#### Task brief
Word for word, reproduce the data that follows.

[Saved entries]
Calculated properties

Crystal; Symmetry; Method; Remark; E_mix (ref. NaSn3 and NaBi3, both Pm-3m) [meV/atom]
NaSnBi2; P4/mmm; revTPSS; doubtful: the cell and its end members may not have kept one structure; -7.643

Simulation summary

PET-MAD-S 1.6 (machine-learned potential) predicts that a sheet of NbSe2 (niobium selenide) (+0.5% in-plane biaxial strain) has a lowest optical phonon at the zone centre (negative if imaginary) of 110.9 cm⁻¹.

PET-OMAD-S (machine-learned potential) gives WGeSi (C2/m) (+1.2% (010) biaxial strain) a volume of 14.4 Å³/atom.

rev-vdW-DF2 gives AlB4N3As2 (Cm) a hole mass (harmonic mean over directions) of 0.448 m_e.

r²SCAN predicts that KLuS2 (potassium lutetium sulfide) (R-3m) (under 0.5 GPa pressure) has a hole mass (harmonic mean over directions) of 0.527 m_e.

#### Task solution
Calculated properties

Crystal; Symmetry; Method; Remark; E_mix (ref. NaSn3 and NaBi3, both Pm-3m) [meV/atom]
NaSnBi2; P4/mmm; revTPSS; doubtful: the cell and its end members may not have kept one structure; -7.643

Simulation summary

PET-MAD-S 1.6 (machine-learned potential) predicts that a sheet of NbSe2 (niobium selenide) (+0.5% in-plane biaxial strain) has a lowest optical phonon at the zone centre (negative if imaginary) of 110.9 cm⁻¹.

PET-OMAD-S (machine-learned potential) gives WGeSi (C2/m) (+1.2% (010) biaxial strain) a volume of 14.4 Å³/atom.

rev-vdW-DF2 gives AlB4N3As2 (Cm) a hole mass (harmonic mean over directions) of 0.448 m_e.

r²SCAN predicts that KLuS2 (potassium lutetium sulfide) (R-3m) (under 0.5 GPa pressure) has a hole mass (harmonic mean over directions) of 0.527 m_e.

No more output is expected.